◆ WORK TO BE COMPLETED ◆
Going from the line that contains "Al [Fm-3m], step" down to the last line in the listing below, reproduce every line exactly and include no others.

◆ SUPPLIED MATERIAL ◆
- - - -

Calculated properties

α-quartz silicon dioxide, F_i defect, most stable geometry for each charge state by DFT-r2SCAN (remark: not checked against measurements) => Ω_rel at q = 0 22.4 Å3
gas-phase complex formed between HfI4 and cyclic OSiH2OSiH2OSiH2 before they react to yield Hf(OSiH2OSiH2OSiH2I)I3, singlet; second reactant: a molecular model of a siloxane ring of three Si; surface modeled: silica by r²SCAN-D4//ωB97X-D3(BJ) (remark: not checked against measurements) => enthalpy relative to the separated reactants at 298 K -17.9 kJ/mol
Al [Fm-3m], step along [011] on the (100) surface, unreconstructed, one layer high, from the vicinal (3 -1 1) surface with terraces 4.3 Å wide by LDA on rescaled PBEsol geometries (remark: the same calculation in r2SCAN+rVV10 missed its lab check; not converged with the slab's thickness or the k-mesh) => formation energy per step-edge period 129 meV, step line energy 45.7 meV/Å
bilayer of MoSSe (Se-Mo-S from the bottom) on MoSe2 in AbA AcA stacking, sites labeled bottom to top, uppercase for anions and lowercase for cations, strained to the same lattice parameter by HSE06-D3(BJ) on r²SCAN+rVV10 geometries (remark: not checked against measurements) => electrostatic potential offset between vacuum plateaus (top minus bottom) -769.1 mV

- - - -

◆ SOLUTION FOR THIS EXERCISE ◆
Al [Fm-3m], step along [011] on the (100) surface, unreconstructed, one layer high, from the vicinal (3 -1 1) surface with terraces 4.3 Å wide by LDA on rescaled PBEsol geometries (remark: the same calculation in r2SCAN+rVV10 missed its lab check; not converged with the slab's thickness or the k-mesh) => formation energy per step-edge period 129 meV, step line energy 45.7 meV/Å
bilayer of MoSSe (Se-Mo-S from the bottom) on MoSe2 in AbA AcA stacking, sites labeled bottom to top, uppercase for anions and lowercase for cations, strained to the same lattice parameter by HSE06-D3(BJ) on r²SCAN+rVV10 geometries (remark: not checked against measurements) => electrostatic potential offset between vacuum plateaus (top minus bottom) -769.1 mV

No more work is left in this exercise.